From the listing below, copy only the lines from the line that contains "Q: What does DFT-PBEsol give for rhombohedral Li3WO3H3" to the line that contains "Q: What does DFT-PBEsol give for tetragonal ordered", counting those two lines as part of the copy.
(Records supplied Opens)
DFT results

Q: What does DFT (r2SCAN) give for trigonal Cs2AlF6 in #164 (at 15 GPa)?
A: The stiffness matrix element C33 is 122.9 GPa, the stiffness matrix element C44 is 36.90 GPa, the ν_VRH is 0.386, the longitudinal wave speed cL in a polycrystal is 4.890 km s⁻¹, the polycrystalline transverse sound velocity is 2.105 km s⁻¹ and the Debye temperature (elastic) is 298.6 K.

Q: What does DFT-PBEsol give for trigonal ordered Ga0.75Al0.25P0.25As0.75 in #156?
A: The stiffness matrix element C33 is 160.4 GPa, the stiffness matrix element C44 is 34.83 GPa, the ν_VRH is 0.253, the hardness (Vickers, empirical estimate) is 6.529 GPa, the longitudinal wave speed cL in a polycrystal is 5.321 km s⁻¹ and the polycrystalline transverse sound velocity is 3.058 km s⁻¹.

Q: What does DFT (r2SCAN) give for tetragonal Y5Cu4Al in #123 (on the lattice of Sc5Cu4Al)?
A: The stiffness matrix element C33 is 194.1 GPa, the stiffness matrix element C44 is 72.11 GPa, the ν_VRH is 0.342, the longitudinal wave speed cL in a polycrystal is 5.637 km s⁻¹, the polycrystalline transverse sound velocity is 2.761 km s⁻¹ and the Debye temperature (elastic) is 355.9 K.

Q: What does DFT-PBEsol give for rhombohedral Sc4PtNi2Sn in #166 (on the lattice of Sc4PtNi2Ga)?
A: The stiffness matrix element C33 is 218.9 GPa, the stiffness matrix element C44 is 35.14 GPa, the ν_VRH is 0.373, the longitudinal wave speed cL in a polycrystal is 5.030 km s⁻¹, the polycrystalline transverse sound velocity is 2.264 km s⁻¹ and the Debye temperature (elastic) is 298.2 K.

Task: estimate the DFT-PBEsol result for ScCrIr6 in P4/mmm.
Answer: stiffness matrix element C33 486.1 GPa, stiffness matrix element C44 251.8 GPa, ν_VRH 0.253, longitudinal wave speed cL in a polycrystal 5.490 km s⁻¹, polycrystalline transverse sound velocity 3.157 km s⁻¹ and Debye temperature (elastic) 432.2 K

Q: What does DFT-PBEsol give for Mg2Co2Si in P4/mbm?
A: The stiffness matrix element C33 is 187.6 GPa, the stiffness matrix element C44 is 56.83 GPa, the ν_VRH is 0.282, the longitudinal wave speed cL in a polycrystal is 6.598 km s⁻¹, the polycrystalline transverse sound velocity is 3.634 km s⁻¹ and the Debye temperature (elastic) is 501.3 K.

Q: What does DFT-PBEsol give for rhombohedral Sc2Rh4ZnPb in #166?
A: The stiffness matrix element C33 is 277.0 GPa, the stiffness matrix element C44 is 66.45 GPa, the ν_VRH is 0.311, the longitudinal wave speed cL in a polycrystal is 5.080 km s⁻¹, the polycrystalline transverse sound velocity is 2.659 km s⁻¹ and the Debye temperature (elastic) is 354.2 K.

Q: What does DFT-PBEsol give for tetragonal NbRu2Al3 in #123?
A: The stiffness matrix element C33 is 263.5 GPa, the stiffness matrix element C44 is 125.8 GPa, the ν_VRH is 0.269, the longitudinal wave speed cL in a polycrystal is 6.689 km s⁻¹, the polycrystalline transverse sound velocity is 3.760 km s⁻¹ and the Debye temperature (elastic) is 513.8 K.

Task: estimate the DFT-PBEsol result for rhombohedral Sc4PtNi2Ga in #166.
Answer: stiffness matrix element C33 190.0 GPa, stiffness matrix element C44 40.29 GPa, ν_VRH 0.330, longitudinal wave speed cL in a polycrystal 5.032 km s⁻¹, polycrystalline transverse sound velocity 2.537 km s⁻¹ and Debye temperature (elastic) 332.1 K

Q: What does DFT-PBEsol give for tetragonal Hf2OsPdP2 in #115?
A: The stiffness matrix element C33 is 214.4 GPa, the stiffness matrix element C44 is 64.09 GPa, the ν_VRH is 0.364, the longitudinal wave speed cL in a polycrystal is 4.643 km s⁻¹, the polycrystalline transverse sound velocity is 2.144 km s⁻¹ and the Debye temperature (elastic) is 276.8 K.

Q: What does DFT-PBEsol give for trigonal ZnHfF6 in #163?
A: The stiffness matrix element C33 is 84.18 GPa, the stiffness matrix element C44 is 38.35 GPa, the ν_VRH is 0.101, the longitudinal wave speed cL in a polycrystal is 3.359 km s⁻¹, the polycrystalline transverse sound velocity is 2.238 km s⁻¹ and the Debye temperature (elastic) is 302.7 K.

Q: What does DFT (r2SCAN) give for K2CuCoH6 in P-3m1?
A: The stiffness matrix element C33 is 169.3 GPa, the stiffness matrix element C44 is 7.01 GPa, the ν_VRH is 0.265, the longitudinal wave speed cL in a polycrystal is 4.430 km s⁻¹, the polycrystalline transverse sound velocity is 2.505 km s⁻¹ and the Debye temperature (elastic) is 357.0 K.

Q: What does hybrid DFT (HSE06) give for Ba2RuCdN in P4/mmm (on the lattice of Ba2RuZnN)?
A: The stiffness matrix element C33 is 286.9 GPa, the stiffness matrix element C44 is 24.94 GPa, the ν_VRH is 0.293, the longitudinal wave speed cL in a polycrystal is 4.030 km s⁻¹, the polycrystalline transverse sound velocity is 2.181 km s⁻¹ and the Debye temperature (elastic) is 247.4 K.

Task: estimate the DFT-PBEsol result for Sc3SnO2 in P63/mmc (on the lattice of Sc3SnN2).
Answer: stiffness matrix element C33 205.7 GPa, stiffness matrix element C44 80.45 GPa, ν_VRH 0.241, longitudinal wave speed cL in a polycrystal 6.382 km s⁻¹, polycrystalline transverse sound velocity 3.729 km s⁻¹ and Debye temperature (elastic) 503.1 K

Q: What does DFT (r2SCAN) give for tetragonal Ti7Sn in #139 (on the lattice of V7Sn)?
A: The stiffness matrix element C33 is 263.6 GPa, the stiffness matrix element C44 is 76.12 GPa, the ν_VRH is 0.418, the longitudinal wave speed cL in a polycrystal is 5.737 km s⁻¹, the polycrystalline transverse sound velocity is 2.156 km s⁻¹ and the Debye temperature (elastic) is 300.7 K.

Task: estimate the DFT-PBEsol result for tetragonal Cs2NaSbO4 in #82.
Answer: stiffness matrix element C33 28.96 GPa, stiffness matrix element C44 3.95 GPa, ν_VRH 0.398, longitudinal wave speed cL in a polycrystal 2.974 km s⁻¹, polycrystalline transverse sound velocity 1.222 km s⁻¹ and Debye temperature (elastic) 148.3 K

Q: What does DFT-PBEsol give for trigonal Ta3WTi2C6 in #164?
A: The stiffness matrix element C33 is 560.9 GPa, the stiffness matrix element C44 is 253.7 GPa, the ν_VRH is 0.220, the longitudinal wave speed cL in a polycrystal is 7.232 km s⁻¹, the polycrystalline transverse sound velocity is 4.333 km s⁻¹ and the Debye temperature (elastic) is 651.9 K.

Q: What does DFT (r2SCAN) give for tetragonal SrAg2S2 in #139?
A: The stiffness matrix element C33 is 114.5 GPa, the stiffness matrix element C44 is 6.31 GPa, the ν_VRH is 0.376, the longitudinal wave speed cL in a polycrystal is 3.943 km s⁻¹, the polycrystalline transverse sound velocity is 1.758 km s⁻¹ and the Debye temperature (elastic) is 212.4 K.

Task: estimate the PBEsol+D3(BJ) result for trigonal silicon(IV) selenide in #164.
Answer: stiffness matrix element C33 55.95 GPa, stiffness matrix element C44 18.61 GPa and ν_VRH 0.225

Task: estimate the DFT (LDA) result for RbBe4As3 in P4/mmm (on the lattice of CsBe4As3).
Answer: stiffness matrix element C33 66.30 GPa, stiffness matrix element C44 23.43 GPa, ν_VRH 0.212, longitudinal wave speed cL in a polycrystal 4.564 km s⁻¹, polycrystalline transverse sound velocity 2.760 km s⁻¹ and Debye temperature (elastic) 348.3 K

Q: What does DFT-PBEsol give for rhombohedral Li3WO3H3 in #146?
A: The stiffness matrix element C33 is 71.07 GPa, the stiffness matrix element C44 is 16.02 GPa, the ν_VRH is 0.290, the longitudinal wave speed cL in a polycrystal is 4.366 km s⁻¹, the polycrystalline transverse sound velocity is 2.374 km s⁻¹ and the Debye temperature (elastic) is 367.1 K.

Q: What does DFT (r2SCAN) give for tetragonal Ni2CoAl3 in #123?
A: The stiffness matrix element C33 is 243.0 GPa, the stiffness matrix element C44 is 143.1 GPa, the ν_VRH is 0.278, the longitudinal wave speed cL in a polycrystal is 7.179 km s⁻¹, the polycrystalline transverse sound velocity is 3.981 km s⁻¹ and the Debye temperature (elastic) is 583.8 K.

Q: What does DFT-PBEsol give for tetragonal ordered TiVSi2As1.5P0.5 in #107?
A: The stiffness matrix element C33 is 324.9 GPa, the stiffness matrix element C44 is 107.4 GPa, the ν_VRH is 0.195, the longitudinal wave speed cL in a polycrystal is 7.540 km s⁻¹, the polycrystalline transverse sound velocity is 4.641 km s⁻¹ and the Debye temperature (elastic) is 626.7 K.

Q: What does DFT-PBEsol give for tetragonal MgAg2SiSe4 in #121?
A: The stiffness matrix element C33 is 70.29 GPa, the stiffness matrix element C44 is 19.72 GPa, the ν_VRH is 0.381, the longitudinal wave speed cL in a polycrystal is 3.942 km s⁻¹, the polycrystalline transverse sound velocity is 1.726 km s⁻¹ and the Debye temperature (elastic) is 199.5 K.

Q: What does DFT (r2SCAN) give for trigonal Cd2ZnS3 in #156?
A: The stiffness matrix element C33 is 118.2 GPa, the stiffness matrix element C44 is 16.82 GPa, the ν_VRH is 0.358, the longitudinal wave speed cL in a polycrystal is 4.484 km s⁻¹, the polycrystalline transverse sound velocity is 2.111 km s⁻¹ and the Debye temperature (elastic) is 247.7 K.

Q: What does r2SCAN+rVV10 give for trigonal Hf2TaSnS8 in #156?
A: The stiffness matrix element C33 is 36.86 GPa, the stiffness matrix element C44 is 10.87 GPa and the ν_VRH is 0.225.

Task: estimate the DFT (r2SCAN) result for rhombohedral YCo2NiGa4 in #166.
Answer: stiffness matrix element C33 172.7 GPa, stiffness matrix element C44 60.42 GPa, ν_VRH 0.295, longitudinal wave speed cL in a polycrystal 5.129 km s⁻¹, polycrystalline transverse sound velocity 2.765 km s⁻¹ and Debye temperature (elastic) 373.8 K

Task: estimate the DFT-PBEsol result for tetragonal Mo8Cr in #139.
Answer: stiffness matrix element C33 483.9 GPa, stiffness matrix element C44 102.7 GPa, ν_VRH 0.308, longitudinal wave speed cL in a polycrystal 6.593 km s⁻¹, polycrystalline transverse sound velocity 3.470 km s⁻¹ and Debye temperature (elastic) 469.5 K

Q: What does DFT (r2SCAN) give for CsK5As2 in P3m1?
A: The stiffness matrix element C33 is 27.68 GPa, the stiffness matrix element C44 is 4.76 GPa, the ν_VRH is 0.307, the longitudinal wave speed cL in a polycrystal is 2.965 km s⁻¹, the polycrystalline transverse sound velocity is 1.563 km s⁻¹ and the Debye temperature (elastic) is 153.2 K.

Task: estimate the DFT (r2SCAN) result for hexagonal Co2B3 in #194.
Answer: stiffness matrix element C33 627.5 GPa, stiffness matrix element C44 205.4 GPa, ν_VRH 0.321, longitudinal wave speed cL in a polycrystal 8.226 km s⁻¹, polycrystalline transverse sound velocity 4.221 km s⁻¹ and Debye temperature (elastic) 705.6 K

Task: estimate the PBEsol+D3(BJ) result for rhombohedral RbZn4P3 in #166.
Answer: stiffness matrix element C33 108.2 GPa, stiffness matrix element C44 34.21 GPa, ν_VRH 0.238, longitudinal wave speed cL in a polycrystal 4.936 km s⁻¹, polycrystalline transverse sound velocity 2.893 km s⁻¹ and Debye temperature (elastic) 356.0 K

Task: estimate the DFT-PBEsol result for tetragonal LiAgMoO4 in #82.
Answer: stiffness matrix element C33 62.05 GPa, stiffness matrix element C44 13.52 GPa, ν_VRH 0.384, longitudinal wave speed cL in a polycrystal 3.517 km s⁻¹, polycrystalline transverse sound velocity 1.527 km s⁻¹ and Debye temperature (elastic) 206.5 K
(Records supplied Closes)
(Records supplied Opens)
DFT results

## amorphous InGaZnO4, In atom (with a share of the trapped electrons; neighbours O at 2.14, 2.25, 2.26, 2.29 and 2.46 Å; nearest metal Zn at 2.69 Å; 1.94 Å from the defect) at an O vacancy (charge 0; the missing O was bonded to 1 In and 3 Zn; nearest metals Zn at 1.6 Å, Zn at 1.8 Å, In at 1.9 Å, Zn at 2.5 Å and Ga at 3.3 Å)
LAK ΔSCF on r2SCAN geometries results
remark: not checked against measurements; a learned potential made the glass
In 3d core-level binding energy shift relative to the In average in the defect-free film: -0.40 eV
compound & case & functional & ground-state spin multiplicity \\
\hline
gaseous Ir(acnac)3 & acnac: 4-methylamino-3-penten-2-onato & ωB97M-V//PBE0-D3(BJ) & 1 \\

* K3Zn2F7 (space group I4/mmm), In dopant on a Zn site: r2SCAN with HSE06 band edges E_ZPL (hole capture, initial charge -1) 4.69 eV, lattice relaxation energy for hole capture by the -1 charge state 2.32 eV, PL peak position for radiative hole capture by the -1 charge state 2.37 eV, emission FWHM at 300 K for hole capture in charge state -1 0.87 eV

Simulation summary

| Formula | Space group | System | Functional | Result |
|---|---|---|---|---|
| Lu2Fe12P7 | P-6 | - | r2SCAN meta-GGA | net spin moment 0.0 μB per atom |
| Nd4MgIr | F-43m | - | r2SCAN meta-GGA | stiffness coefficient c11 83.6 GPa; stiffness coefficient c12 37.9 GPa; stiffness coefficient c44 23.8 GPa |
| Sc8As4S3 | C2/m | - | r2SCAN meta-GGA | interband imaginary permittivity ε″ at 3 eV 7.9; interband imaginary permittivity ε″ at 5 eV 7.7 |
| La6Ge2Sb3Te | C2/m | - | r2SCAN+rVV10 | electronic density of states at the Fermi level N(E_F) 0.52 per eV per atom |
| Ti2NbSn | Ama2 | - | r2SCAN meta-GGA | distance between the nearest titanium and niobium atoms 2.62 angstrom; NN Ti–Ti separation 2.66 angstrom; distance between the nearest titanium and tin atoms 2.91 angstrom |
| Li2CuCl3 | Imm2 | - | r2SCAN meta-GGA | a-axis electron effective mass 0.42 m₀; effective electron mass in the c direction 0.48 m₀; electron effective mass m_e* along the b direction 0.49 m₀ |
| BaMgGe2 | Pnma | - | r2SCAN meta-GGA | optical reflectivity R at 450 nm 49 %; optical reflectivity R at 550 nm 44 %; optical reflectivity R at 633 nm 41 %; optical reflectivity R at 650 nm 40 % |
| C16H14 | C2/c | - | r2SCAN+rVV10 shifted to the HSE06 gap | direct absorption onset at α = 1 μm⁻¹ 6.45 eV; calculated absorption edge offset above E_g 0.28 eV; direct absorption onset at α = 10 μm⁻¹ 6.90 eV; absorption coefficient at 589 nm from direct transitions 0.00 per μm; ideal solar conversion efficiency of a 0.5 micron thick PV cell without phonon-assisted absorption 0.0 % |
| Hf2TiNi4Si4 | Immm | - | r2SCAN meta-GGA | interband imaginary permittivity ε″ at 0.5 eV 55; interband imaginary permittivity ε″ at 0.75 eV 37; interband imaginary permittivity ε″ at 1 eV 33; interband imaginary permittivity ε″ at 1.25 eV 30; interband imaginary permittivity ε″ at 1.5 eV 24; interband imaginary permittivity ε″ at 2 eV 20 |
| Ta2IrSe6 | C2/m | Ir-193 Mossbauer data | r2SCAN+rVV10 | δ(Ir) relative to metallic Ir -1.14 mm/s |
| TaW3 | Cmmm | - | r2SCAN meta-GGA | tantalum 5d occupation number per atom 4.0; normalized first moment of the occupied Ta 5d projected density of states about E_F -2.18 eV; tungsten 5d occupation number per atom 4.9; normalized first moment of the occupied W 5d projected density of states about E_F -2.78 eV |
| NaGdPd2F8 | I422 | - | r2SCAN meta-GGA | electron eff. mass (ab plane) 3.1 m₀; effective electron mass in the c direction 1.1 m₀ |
(Records supplied Closes)
(Records supplied Opens)
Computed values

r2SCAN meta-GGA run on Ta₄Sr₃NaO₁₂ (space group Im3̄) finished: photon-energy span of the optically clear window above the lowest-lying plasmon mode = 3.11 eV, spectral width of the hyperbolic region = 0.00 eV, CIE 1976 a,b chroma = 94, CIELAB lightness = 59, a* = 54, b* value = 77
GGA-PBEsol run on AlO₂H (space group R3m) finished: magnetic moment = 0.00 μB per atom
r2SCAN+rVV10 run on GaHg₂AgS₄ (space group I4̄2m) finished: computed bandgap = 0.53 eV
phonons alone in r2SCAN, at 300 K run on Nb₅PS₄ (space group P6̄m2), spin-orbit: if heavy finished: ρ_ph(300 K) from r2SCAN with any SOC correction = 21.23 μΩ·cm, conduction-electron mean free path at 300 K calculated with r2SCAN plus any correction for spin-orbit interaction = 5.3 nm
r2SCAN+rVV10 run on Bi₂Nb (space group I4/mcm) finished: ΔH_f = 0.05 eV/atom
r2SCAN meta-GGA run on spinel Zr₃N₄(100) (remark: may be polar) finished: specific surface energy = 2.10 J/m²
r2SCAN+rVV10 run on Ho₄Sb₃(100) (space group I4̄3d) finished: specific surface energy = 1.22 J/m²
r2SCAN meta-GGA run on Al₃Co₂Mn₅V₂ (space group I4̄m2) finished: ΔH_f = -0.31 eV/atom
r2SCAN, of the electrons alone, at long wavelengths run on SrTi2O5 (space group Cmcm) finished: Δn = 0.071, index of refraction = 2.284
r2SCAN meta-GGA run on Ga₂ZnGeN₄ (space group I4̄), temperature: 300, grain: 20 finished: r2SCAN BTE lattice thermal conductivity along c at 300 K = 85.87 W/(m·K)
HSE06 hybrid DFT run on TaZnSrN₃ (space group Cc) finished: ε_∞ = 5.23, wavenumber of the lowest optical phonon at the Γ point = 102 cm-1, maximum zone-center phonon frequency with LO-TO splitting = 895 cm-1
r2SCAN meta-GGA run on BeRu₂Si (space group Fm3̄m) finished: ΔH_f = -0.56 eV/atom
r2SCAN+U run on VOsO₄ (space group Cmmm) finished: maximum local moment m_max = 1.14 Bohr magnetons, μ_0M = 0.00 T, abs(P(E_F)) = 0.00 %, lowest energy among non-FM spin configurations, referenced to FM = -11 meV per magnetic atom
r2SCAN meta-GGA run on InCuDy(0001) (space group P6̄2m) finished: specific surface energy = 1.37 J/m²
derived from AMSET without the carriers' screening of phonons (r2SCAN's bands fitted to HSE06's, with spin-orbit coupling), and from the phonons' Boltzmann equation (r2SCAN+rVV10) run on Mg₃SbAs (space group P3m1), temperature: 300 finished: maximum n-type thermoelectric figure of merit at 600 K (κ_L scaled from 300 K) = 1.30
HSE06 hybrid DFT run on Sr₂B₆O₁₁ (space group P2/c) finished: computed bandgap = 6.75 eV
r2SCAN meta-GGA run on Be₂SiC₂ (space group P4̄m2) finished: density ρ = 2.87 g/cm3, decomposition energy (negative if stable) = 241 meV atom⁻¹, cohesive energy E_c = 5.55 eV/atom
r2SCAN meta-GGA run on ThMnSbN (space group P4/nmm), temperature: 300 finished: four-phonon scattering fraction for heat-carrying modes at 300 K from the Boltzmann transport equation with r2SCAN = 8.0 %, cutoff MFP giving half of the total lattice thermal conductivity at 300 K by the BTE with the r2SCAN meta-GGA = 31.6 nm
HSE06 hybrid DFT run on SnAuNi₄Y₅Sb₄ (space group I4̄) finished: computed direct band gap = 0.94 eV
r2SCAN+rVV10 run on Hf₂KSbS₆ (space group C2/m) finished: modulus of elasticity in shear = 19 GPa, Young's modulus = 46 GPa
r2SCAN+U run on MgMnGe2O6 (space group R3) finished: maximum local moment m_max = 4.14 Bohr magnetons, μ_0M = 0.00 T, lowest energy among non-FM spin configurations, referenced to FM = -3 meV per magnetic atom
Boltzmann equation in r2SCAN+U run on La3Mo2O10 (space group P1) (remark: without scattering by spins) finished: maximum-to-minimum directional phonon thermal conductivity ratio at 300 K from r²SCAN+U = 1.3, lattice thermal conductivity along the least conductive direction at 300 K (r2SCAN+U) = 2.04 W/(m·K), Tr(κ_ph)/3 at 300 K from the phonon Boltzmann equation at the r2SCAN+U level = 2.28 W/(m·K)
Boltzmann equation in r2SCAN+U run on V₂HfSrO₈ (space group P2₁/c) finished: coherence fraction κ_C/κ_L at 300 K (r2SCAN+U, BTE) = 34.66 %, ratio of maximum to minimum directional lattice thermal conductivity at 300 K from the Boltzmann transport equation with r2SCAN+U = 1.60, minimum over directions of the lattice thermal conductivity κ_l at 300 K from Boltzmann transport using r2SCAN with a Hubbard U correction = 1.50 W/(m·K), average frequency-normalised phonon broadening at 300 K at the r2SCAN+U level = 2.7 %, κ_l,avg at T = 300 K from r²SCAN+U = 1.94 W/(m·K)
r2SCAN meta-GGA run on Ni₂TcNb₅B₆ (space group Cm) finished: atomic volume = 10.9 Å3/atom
(Records supplied Closes)
* **Result below**:
Q: What does DFT-PBEsol give for rhombohedral Li3WO3H3 in #146?
A: The stiffness matrix element C33 is 71.07 GPa, the stiffness matrix element C44 is 16.02 GPa, the ν_VRH is 0.290, the longitudinal wave speed cL in a polycrystal is 4.366 km s⁻¹, the polycrystalline transverse sound velocity is 2.374 km s⁻¹ and the Debye temperature (elastic) is 367.1 K.

Q: What does DFT (r2SCAN) give for tetragonal Ni2CoAl3 in #123?
A: The stiffness matrix element C33 is 243.0 GPa, the stiffness matrix element C44 is 143.1 GPa, the ν_VRH is 0.278, the longitudinal wave speed cL in a polycrystal is 7.179 km s⁻¹, the polycrystalline transverse sound velocity is 3.981 km s⁻¹ and the Debye temperature (elastic) is 583.8 K.

Q: What does DFT-PBEsol give for tetragonal ordered TiVSi2As1.5P0.5 in #107?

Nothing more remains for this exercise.